__PROBLEM STATEMENT__: Only the lines from the beginning of the data below through the line that contains "N 0 8.407 6.666" should be repeated, exactly as written.

═════ INFORMATION SUPPLIED

Relaxed structures: I41md TaAs(101) on P63mc GaN(10-10)

3 cells of TaAs(101) on 4 of GaN(10-10), with [13-1] along [2-42-3]; the film is strained by +4.6% and +0.5% in the plane and −1.3% along its normal. The learned potential PET-MAD placed the film on the substrate, for up to three pairs of terminations. DFT then relaxed up to 6 Å on each side of the interface, with the rest of the substrate held and the rest of the film rigid, and the same atoms of each slab alone.

The interface (24 As, 56 Ga, 56 N and 24 Ta atoms), relaxed in r2SCAN+rVV10:
160
Lattice="6.3647 5.1828 0 -6.3647 5.1828 0 0 0 44.8" pbc="T T F"
N -3.182 3.224 6.666
N 0 3.224 6.666
N 3.183 3.224 6.666
N 0 8.407 6.666
Ga -3.184 5.015 6.93
Ga -0.001 5.015 6.93
Ga 3.181 5.015 6.93
Ga -0.001 10.198 6.93
Ga -1.59 2.605 7.471
Ga 1.593 2.605 7.471
N -4.774 5.841 7.545
N -1.592 5.841 7.545
N 1.591 5.841 7.545
N 4.773 5.841 7.545
Ga -1.59 7.788 7.471
Ga 1.593 7.788 7.471
N -1.59 3.223 9.391
N 1.592 3.223 9.391
Ga -4.774 5.163 9.445
Ga -1.592 5.163 9.445
Ga 1.59 5.163 9.445
Ga 4.773 5.163 9.445
N -1.59 8.406 9.391
N 1.592 8.406 9.391
N -0.002 0.646 10.309
Ga -3.181 2.606 10.299
Ga 0.001 2.606 10.299
Ga 3.184 2.606 10.299
N -3.184 5.829 10.309
N -0.002 5.829 10.309
N 3.18 5.829 10.309
Ga 0.001 7.788 10.299
Ga 0 0 12.147
N -3.182 3.23 12.147
N 0 3.23 12.147
N 3.182 3.23 12.147
Ga -3.182 5.183 12.147
Ga 0 5.183 12.147
Ga 3.182 5.183 12.147
N 0 8.413 12.147
Ga -1.591 2.591 13.066
Ga 1.591 2.591 13.066
N -4.774 5.822 13.066
N -1.591 5.822 13.066
N 1.591 5.822 13.066
N 4.774 5.822 13.066
Ga -1.591 7.774 13.066
Ga 1.591 7.774 13.066
N -1.591 3.23 14.903
N 1.591 3.23 14.903
Ga -4.774 5.183 14.903
Ga -1.591 5.183 14.903
Ga 1.591 5.183 14.903
Ga 4.774 5.183 14.903
N -1.591 8.413 14.903
N 1.591 8.413 14.903
N 0 0.639 15.822
Ga -3.182 2.591 15.822
Ga 0 2.591 15.822
Ga 3.182 2.591 15.822
N -3.182 5.822 15.822
N 0 5.822 15.822
N 3.182 5.822 15.822
Ga 0 7.774 15.822
Ga 0 0 17.659
N -3.182 3.23 17.659
N 0 3.23 17.659
N 3.182 3.23 17.659
Ga -3.182 5.183 17.659
Ga 0 5.183 17.659
Ga 3.182 5.183 17.659
N 0 8.413 17.659
Ga -1.591 2.591 18.578
Ga 1.591 2.591 18.578
N -4.774 5.822 18.578
N -1.591 5.822 18.578
N 1.591 5.822 18.578
N 4.774 5.822 18.578
Ga -1.591 7.774 18.578
Ga 1.591 7.774 18.578
N -1.598 3.239 20.395
N 1.577 3.229 20.427
Ga -4.783 5.187 20.413
Ga -1.593 5.183 20.412
Ga 1.564 5.178 20.425
Ga 4.762 5.184 20.404
N -1.59 8.419 20.396
N 1.576 8.414 20.408
N -0.018 0.667 21.308
Ga -3.181 2.59 21.303
N -3.179 5.835 21.315
N 3.167 5.825 21.316
Ga -3.166 7.784 21.326
Ga -0.018 7.753 21.316
Ga -0.035 2.62 21.351
N -0.026 5.804 21.39
N 3.209 3.239 23.144
N -3.139 3.252 23.107
Ga -3.15 5.183 23.134
Ga 3.118 5.171 23.139
Ga 6.328 5.179 23.11
N -0.016 8.438 23.112
N -0.072 3.242 23.21
Ga -0.073 5.212 23.285
Ga 1.577 2.562 23.982
N -4.794 5.75 23.986
N 1.563 5.94 24.029
Ga 1.602 7.908 23.994
N 4.749 5.736 24.073
N -1.677 5.921 24.226
Ga -1.631 2.632 24.304
Ga -1.509 7.989 24.279
As -4.674 5.004 25.852
Ta 4.399 5.442 26.007
As 1.818 6.202 25.995
As 1.935 3.061 26.223
Ta -2.238 6.114 26.165
Ta -2.874 3.111 26.628
Ta 0.242 8.23 27.036
Ta 0.227 1.423 27.325
Ta 0.18 4.699 27.319
As -2.144 8.271 28.166
As -2.206 4.827 28.402
As 4.176 6.516 28.383
As -5.622 4.789 29.08
As 0.732 6.518 29.083
As 0.72 3.083 29.253
Ta -3.69 3.072 29.649
Ta 2.706 4.79 29.645
Ta -3.655 6.555 29.662
Ta -0.733 1.322 30.516
Ta -0.728 4.83 30.522
Ta -0.726 8.26 30.451
As 3.203 3.077 31.552
As -3.162 4.805 31.552
As 3.203 6.532 31.552
As -0.248 3.078 32.415
As -0.248 6.533 32.415
As -0.248 9.988 32.415
Ta 1.702 4.808 32.855
Ta -4.663 6.536 32.855
Ta 1.702 8.263 32.855
Ta -1.721 4.805 33.765
Ta 4.644 6.533 33.765
Ta -1.721 8.261 33.765
As 2.171 3.08 34.722
As -4.194 4.808 34.722
As 2.171 6.535 34.722
As -1.231 3.077 35.754
As 5.133 4.804 35.754
As -1.231 6.532 35.754
Ta 0.807 1.353 36.197
Ta 0.807 4.808 36.197
Ta 0.807 8.263 36.197
Ta 3.423 3.077 36.842
Ta -2.941 4.804 36.842
Ta 3.423 6.532 36.842
As 1.309 3.085 38.131
As -5.056 4.812 38.131
As 1.308 6.54 38.131

The strained slab of I41md TaAs(101) alone (24 As and 24 Ta atoms), relaxed in r2SCAN+rVV10:
48
Lattice="6.3647 5.1828 0 -6.3647 5.1828 0 0 0 25.6" pbc="T T F"
As 1.409 3.117 6.555
As -4.956 4.845 6.555
As 1.408 6.572 6.555
Ta -3.302 3.117 7.559
Ta 3.063 4.845 7.559
Ta -3.302 6.572 7.558
Ta 0.281 1.39 8.193
Ta 0.281 4.845 8.193
Ta 0.281 8.3 8.193
As -2.222 4.845 9.142
As 4.143 6.572 9.142
As -2.222 8.3 9.142
As 0.65 3.117 10.095
As -5.715 4.845 10.095
As 0.65 6.572 10.095
Ta -3.751 3.117 10.49
Ta 2.613 4.845 10.49
Ta -3.752 6.572 10.49
Ta -0.862 1.389 11.382
Ta -0.862 4.845 11.382
Ta -0.862 8.3 11.382
As 3.08 3.116 12.434
As -3.285 4.844 12.434
As 3.08 6.572 12.434
As -0.371 3.117 13.297
As -0.371 6.572 13.297
As -0.371 10.027 13.297
Ta 1.579 1.392 13.738
Ta 1.579 4.847 13.738
Ta 1.579 8.302 13.738
Ta -1.844 4.844 14.648
Ta 4.521 6.572 14.648
Ta -1.844 8.3 14.648
As 2.048 3.119 15.604
As -4.317 4.847 15.604
As 2.048 6.574 15.604
As -1.354 3.116 16.636
As 5.01 4.843 16.636
As -1.354 6.571 16.636
Ta 0.684 1.392 17.079
Ta 0.684 4.847 17.079
Ta 0.684 8.302 17.079
Ta 3.3 3.116 17.725
Ta -3.064 4.843 17.725
Ta 3.3 6.571 17.725
As 1.185 3.124 19.014
As -5.179 4.851 19.014
As 1.186 6.579 19.014

The interface (24 As, 56 Ga, 56 N and 24 Ta atoms), relaxed in r2SCAN+rVV10:
160
Lattice="6.3647 5.1828 0 -6.3647 5.1828 0 0 0 44.8" pbc="T T F"
N -3.182 3.224 6.935
N 0 3.224 6.935
N 3.183 3.224 6.935
N 0 8.407 6.935
Ga -3.184 5.015 7.199
Ga -0.001 5.015 7.199
Ga 3.181 5.015 7.199
Ga -0.001 10.198 7.199
Ga -1.59 2.605 7.74
Ga 1.593 2.605 7.74
Ga -1.59 7.788 7.74
Ga 1.593 7.788 7.74
N -4.774 5.841 7.814
N -1.592 5.841 7.814
N 1.591 5.841 7.814
N 4.773 5.841 7.814
N -1.59 3.223 9.66
N 1.592 3.223 9.66
Ga -4.774 5.163 9.714
Ga -1.592 5.163 9.714
Ga 1.59 5.163 9.714
Ga 4.773 5.163 9.714
N -1.59 8.406 9.66
N 1.592 8.406 9.66
N -0.002 0.646 10.578
Ga -3.181 2.606 10.568
Ga 0.001 2.606 10.568
Ga 3.184 2.606 10.568
N -3.184 5.829 10.578
N -0.002 5.829 10.578
N 3.18 5.829 10.578
Ga 0.001 7.788 10.568
Ga 0 0 12.416
N -3.182 3.23 12.416
N 0 3.23 12.416
N 3.182 3.23 12.416
Ga -3.182 5.183 12.416
Ga 0 5.183 12.416
Ga 3.182 5.183 12.416
N 0 8.413 12.416
Ga -1.591 2.591 13.335
Ga 1.591 2.591 13.335
N -4.774 5.822 13.335
N -1.591 5.822 13.335
N 1.591 5.822 13.335
N 4.774 5.822 13.335
Ga -1.591 7.774 13.335
Ga 1.591 7.774 13.335
N -1.591 3.23 15.172
N 1.591 3.23 15.172
Ga -4.774 5.183 15.172
Ga -1.591 5.183 15.172
Ga 1.591 5.183 15.172
Ga 4.774 5.183 15.172
N -1.591 8.413 15.172
N 1.591 8.413 15.172
N 0 0.639 16.091
Ga -3.182 2.591 16.091
Ga 0 2.591 16.091
Ga 3.182 2.591 16.091
N -3.182 5.822 16.091
N 0 5.822 16.091
N 3.182 5.822 16.091
Ga 0 7.774 16.091
Ga 0 0 17.928
N -3.182 3.23 17.928
N 0 3.23 17.928
N 3.182 3.23 17.928
Ga -3.182 5.183 17.928
Ga 0 5.183 17.928
Ga 3.182 5.183 17.928
N 0 8.413 17.928
Ga -1.591 2.591 18.847
Ga 1.591 2.591 18.847
N -4.774 5.822 18.847
N -1.591 5.822 18.847
N 1.591 5.822 18.847
N 4.774 5.822 18.847
Ga -1.591 7.774 18.847
Ga 1.591 7.774 18.847
N -1.593 3.232 20.694
N 1.596 3.24 20.668
Ga -4.753 5.182 20.684
Ga -1.607 5.184 20.699
Ga 1.578 5.194 20.674
Ga 4.793 5.197 20.696
N -1.592 8.419 20.693
N 1.595 8.422 20.669
N 3.175 5.837 21.526
N 0.057 0.642 21.603
Ga 0.022 2.586 21.573
Ga 3.17 2.582 21.582
N -0.027 5.833 21.585
Ga 0.014 7.777 21.578
Ga 3.165 7.778 21.591
N -3.193 5.817 21.677
N 3.146 3.204 23.416
N 0.014 3.267 23.401
Ga 0.035 5.202 23.438
Ga 3.162 5.165 23.374
N 0.067 8.432 23.418
N -3.228 3.296 23.459
Ga -6.322 5.195 23.481
Ga -3.229 5.23 23.564
N 4.767 5.831 24.035
Ga -1.594 2.514 24.108
N 1.62 5.783 24.211
Ga 1.6 7.635 24.317
Ga -1.573 7.876 24.251
Ga 1.562 2.724 24.422
N -1.565 5.903 24.387
N -4.812 5.918 24.618
As 4.825 3.933 26.316
As -1.602 5.624 26.286
As -1.533 2.238 26.44
As -4.895 5.647 26.701
As 1.435 3.837 26.776
As 1.417 7.426 26.858
Ta -3.08 3.904 27.587
Ta 3.316 5.624 27.564
Ta -3.032 7.399 27.598
Ta 0.065 5.633 28.213
Ta 0.097 2.129 28.317
Ta 0.048 9.152 28.28
As -2.35 2.158 29.412
As 4.012 3.935 29.415
As -2.345 5.643 29.384
As 0.58 3.92 30.178
As -5.775 5.63 30.235
As 0.574 7.366 30.169
Ta 2.529 2.188 30.704
Ta -3.832 3.903 30.703
Ta 2.511 5.641 30.713
Ta -0.884 2.187 31.558
Ta -0.884 5.642 31.558
Ta -0.884 9.098 31.558
As 3.033 3.905 32.615
As -3.332 5.633 32.615
As 3.033 7.36 32.615
As -0.495 0.455 33.487
As -0.495 3.91 33.487
As -0.495 7.365 33.487
Ta 1.478 2.183 33.856
Ta 1.478 5.638 33.856
Ta 1.478 9.093 33.856
Ta -1.911 2.181 34.895
Ta 4.454 3.909 34.895
Ta -1.911 5.636 34.895
As 1.952 3.911 35.649
As -4.413 5.638 35.649
As 1.952 7.366 35.649
As -1.423 3.909 36.958
As 4.942 5.636 36.958
As -1.423 7.364 36.958
Ta 0.76 2.183 37.166
Ta 0.76 5.638 37.166
Ta 0.76 9.093 37.166
Ta 2.962 3.91 37.833
Ta -3.403 5.638 37.833
Ta 2.962 7.366 37.833

The strained slab of I41md TaAs(101) alone (24 As and 24 Ta atoms), relaxed in r2SCAN+rVV10:
48
Lattice="6.3647 5.1828 0 -6.3647 5.1828 0 0 0 25.6" pbc="T T F"
As -1.387 2.208 6.985
As -1.387 5.663 6.985
As -1.387 9.118 6.985
As 1.573 3.936 7.729
As -4.792 5.664 7.728
As 1.573 7.391 7.728
Ta -2.881 3.936 8.316
Ta 3.484 5.663 8.316
Ta -2.881 7.391 8.316
Ta 0.095 2.209 9.026
Ta 0.095 5.664 9.026
Ta 0.095 9.119 9.026
As -2.324 2.208 10.204
As 4.041 3.936 10.204
As -2.324 5.663 10.204
As 0.576 0.482 11.013
As 0.576 3.937 11.013
As 0.576 7.392 11.013
Ta 2.543 2.207 11.533
Ta -3.822 3.934 11.533
Ta 2.543 5.662 11.533
Ta -0.876 2.212 12.382
Ta -0.876 5.667 12.382
Ta -0.876 9.122 12.382
As 3.041 3.93 13.438
As -3.324 5.657 13.438
As 3.041 7.385 13.438
As -0.487 0.479 14.311
As -0.487 3.935 14.311
As -0.487 7.39 14.311
Ta 1.486 2.207 14.679
Ta 1.486 5.662 14.679
Ta 1.486 9.117 14.679
Ta -1.902 2.206 15.719
Ta 4.463 3.933 15.719
Ta -1.902 5.661 15.719
As 1.961 3.935 16.473
As -4.404 5.663 16.473
As 1.961 7.391 16.473
As -1.415 3.933 17.781
As 4.95 5.661 17.781
As -1.415 7.389 17.781
Ta 0.769 2.207 17.99
Ta 0.769 5.662 17.99
Ta 0.769 9.117 17.99
Ta 2.971 3.935 18.656
Ta -3.394 5.663 18.656
Ta 2.971 7.39 18.656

══════════

__TASK OUTPUT__:
Relaxed structures: I41md TaAs(101) on P63mc GaN(10-10)

3 cells of TaAs(101) on 4 of GaN(10-10), with [13-1] along [2-42-3]; the film is strained by +4.6% and +0.5% in the plane and −1.3% along its normal. The learned potential PET-MAD placed the film on the substrate, for up to three pairs of terminations. DFT then relaxed up to 6 Å on each side of the interface, with the rest of the substrate held and the rest of the film rigid, and the same atoms of each slab alone.

The interface (24 As, 56 Ga, 56 N and 24 Ta atoms), relaxed in r2SCAN+rVV10:
160
Lattice="6.3647 5.1828 0 -6.3647 5.1828 0 0 0 44.8" pbc="T T F"
N -3.182 3.224 6.666
N 0 3.224 6.666
N 3.183 3.224 6.666
N 0 8.407 6.666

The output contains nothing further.